EXERCISE GOAL » Copy exactly, and copy only, the lines from the one bearing "Sn 16.923 13.06 7.861" through the final line of the records.

Saved entries »
• • •
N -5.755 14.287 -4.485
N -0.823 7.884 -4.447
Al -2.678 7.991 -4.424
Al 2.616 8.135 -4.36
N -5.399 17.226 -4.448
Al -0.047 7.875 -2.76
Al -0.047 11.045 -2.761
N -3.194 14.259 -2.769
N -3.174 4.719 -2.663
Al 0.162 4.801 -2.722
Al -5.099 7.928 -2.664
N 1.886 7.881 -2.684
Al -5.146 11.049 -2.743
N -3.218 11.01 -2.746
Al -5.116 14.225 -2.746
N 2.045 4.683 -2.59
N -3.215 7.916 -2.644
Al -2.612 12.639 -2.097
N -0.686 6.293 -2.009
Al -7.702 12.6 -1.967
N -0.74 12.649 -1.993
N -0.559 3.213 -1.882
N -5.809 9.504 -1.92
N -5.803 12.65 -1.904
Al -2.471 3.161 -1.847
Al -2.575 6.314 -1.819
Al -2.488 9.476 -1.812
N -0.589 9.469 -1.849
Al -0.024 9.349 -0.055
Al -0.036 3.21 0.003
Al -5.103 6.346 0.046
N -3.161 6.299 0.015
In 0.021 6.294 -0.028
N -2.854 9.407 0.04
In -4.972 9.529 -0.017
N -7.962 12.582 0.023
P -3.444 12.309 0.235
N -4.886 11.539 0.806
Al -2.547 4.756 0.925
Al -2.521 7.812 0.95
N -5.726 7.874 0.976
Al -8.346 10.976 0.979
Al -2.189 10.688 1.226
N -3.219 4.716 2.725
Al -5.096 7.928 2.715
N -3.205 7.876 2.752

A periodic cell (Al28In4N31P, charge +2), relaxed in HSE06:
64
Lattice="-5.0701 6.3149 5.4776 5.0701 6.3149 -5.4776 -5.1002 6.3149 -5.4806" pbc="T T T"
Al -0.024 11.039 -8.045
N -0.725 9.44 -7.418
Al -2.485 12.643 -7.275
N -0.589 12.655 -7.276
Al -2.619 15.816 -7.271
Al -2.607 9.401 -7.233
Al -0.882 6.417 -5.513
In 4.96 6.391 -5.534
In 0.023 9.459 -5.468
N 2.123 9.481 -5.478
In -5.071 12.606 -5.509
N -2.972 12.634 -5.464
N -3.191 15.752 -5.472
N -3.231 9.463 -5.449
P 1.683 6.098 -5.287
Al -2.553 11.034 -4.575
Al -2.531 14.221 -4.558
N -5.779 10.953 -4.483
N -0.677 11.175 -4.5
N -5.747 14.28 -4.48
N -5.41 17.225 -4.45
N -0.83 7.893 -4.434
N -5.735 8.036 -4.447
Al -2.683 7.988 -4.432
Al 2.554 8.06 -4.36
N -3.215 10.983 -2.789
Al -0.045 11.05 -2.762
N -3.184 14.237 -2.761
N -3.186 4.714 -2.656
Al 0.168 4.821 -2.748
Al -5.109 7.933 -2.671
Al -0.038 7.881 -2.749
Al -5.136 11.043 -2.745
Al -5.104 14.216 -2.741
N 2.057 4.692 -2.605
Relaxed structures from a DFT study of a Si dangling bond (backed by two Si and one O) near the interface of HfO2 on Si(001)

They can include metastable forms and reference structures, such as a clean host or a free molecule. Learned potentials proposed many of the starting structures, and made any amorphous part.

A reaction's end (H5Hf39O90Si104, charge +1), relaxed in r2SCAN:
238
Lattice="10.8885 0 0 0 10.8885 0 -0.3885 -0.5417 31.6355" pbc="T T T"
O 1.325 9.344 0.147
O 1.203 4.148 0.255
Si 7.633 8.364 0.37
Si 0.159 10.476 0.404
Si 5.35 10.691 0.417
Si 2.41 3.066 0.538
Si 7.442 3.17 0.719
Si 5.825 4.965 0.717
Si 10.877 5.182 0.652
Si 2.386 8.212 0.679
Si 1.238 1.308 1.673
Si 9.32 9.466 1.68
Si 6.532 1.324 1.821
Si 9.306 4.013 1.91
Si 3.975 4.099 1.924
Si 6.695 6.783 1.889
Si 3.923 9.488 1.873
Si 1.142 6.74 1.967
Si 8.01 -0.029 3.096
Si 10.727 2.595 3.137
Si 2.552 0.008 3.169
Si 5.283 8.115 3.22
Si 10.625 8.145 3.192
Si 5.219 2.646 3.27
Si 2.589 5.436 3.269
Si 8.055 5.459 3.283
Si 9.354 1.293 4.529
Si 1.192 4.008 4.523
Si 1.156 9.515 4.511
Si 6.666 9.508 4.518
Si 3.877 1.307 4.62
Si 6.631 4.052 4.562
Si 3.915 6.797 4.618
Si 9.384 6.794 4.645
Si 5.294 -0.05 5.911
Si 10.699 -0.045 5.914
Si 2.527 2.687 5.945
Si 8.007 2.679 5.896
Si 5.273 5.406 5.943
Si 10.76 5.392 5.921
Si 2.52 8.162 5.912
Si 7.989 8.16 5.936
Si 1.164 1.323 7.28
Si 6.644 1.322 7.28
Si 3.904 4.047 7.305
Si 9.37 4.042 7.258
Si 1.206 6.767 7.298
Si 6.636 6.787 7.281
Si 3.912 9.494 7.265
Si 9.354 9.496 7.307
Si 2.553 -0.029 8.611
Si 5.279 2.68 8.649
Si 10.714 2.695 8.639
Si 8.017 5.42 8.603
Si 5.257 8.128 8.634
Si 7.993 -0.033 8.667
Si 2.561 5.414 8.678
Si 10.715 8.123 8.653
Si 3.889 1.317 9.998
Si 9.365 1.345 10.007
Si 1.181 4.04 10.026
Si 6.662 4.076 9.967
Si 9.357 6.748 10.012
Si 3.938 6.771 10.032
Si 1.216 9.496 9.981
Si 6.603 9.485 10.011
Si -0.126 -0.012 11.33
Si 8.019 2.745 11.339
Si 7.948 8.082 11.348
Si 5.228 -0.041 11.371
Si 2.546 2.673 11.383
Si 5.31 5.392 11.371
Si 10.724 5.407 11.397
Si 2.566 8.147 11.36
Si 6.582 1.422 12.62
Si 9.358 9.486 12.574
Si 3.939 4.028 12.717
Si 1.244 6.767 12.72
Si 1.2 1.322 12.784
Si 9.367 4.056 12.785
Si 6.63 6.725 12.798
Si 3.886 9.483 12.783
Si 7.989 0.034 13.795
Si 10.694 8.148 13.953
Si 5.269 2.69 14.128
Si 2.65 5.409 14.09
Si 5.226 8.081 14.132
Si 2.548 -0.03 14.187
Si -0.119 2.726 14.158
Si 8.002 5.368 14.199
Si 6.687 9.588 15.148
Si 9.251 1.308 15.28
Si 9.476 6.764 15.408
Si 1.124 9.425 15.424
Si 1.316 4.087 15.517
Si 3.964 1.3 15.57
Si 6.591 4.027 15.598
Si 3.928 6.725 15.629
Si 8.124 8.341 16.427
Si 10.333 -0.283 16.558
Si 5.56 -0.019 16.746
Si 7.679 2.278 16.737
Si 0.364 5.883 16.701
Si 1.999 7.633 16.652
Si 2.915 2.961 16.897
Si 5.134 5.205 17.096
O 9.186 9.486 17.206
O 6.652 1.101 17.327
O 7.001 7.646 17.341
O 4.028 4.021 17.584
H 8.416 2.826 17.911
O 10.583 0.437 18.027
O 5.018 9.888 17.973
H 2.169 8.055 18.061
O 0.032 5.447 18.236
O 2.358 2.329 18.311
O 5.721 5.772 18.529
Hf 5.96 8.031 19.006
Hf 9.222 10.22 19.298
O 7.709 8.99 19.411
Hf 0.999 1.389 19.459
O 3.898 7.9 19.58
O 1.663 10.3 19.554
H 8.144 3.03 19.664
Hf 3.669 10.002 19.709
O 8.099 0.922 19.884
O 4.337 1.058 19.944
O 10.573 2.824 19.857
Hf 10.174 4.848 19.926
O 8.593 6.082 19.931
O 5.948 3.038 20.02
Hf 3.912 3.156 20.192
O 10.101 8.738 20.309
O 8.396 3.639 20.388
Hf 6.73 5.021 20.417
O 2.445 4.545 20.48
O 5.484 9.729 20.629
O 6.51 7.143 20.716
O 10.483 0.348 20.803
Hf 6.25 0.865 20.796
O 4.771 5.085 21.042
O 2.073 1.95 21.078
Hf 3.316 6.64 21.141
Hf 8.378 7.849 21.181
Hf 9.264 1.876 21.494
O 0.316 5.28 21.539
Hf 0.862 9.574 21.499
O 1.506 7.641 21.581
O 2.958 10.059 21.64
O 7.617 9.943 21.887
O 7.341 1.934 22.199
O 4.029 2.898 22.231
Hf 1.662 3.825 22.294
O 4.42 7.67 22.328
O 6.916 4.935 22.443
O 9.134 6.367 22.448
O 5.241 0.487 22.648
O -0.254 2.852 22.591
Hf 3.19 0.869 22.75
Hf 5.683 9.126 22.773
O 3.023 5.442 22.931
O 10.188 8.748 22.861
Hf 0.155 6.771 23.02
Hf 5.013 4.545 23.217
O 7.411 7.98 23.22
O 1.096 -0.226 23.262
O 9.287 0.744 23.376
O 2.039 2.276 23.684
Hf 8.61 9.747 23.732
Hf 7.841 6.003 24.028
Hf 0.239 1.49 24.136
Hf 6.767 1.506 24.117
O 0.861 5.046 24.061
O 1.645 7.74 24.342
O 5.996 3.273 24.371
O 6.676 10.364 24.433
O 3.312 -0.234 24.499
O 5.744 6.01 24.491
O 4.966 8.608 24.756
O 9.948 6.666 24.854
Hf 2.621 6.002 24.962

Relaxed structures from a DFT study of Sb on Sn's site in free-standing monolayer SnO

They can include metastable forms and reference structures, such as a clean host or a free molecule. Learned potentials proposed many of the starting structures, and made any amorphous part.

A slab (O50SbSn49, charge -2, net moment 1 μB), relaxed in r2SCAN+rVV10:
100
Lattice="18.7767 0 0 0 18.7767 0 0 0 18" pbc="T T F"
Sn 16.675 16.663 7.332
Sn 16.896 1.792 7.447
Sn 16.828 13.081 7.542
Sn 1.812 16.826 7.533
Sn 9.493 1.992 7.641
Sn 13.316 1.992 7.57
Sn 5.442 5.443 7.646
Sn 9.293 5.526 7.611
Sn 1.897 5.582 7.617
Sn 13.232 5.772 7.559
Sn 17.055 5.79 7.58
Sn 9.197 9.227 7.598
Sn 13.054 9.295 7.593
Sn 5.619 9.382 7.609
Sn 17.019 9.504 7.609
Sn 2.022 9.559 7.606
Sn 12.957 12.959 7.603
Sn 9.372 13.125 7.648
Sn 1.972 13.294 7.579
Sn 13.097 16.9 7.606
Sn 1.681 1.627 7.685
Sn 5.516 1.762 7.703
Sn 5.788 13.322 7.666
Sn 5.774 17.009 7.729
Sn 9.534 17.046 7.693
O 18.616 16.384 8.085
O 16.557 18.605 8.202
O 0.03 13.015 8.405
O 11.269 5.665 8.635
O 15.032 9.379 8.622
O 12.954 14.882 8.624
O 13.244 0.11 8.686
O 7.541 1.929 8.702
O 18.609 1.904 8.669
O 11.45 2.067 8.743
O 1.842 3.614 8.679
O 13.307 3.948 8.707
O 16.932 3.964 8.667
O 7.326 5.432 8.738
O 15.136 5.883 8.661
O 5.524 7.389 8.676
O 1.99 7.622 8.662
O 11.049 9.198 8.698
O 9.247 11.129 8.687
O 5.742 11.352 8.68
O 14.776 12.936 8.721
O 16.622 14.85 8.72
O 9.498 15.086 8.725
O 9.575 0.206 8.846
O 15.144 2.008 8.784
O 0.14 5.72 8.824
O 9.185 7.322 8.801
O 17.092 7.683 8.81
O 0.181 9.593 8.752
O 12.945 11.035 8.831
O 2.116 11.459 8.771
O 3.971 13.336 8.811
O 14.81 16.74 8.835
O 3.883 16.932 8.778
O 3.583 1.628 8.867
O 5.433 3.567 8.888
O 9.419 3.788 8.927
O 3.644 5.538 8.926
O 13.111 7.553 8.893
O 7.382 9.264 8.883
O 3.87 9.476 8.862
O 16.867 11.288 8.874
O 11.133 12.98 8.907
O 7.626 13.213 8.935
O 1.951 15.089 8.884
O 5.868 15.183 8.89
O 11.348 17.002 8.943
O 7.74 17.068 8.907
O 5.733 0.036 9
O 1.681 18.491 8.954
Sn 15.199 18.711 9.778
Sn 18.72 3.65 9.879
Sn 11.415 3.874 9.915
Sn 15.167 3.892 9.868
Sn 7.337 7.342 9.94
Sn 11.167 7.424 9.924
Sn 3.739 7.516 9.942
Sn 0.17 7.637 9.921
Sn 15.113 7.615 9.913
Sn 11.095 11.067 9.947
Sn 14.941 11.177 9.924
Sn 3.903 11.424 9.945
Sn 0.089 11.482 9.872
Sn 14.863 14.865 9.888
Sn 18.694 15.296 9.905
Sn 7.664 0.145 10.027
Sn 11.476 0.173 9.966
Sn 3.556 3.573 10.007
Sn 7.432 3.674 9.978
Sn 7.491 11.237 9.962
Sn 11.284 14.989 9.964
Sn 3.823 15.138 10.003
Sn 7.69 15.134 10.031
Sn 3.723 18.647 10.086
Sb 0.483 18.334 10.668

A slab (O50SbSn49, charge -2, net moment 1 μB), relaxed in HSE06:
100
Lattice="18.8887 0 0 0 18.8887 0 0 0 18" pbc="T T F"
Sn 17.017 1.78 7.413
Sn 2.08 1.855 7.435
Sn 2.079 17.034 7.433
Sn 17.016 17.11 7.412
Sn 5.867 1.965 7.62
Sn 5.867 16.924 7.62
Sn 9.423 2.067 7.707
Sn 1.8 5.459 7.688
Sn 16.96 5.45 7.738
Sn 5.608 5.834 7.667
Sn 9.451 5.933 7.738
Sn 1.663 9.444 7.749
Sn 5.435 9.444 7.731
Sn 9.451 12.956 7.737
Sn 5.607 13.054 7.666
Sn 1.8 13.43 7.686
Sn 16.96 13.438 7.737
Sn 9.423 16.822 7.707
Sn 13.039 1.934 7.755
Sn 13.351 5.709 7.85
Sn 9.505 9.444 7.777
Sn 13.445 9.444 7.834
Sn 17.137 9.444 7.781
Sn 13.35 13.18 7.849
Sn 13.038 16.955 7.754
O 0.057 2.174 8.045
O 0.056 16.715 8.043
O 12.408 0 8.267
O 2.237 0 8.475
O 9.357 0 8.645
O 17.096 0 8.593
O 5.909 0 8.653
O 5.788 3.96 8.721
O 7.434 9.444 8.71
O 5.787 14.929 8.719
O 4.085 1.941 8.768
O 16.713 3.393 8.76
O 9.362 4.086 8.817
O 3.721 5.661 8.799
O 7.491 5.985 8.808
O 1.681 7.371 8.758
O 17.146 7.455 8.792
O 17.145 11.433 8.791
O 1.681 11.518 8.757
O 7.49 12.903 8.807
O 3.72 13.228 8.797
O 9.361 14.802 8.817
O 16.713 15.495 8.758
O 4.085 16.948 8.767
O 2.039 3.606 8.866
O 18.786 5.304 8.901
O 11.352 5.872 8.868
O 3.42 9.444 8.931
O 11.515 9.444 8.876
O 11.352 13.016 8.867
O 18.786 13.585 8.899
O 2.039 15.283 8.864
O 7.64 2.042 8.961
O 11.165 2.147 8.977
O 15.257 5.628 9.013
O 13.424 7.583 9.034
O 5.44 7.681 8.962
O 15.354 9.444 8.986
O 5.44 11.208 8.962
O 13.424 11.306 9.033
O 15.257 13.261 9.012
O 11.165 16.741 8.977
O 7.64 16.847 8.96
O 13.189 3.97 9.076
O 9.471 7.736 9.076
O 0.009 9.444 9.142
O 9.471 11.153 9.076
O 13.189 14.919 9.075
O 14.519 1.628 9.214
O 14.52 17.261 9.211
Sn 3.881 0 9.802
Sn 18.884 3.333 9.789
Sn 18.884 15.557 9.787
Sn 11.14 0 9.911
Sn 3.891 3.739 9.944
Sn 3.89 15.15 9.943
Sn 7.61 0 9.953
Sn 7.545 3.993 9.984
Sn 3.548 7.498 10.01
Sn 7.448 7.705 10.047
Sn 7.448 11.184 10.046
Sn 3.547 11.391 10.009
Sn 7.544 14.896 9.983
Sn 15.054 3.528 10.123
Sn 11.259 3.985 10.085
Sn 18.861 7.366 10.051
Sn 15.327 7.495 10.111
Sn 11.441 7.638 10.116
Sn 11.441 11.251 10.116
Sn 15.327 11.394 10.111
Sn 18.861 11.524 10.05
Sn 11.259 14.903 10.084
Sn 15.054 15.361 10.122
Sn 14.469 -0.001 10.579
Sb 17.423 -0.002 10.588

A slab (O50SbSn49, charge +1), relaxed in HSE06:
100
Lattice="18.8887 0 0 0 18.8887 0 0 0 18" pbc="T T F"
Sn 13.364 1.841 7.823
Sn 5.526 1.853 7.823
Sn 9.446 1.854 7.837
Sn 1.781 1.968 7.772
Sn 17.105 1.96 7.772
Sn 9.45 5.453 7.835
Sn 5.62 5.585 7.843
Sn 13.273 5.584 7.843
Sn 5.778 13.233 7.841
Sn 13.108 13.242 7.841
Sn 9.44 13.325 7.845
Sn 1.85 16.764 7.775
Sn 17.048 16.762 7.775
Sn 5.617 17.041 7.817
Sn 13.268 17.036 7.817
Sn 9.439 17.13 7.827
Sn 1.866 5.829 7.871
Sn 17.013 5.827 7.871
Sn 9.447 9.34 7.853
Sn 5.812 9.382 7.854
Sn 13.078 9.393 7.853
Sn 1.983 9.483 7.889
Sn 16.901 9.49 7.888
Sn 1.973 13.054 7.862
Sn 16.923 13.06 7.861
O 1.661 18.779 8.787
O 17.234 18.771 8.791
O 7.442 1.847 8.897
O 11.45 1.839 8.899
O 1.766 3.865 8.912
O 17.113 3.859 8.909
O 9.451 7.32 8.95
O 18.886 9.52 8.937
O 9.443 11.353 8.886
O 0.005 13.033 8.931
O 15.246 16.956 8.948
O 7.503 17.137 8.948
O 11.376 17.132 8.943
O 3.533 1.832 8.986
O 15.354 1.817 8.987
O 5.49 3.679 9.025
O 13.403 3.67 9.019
• • •
ANSWER FOR THIS EXERCISE »
Sn 16.923 13.06 7.861
O 1.661 18.779 8.787
O 17.234 18.771 8.791
O 7.442 1.847 8.897
O 11.45 1.839 8.899
O 1.766 3.865 8.912
O 17.113 3.859 8.909
O 9.451 7.32 8.95
O 18.886 9.52 8.937
O 9.443 11.353 8.886
O 0.005 13.033 8.931
O 15.246 16.956 8.948
O 7.503 17.137 8.948
O 11.376 17.132 8.943
O 3.533 1.832 8.986
O 15.354 1.817 8.987
O 5.49 3.679 9.025
O 13.403 3.67 9.019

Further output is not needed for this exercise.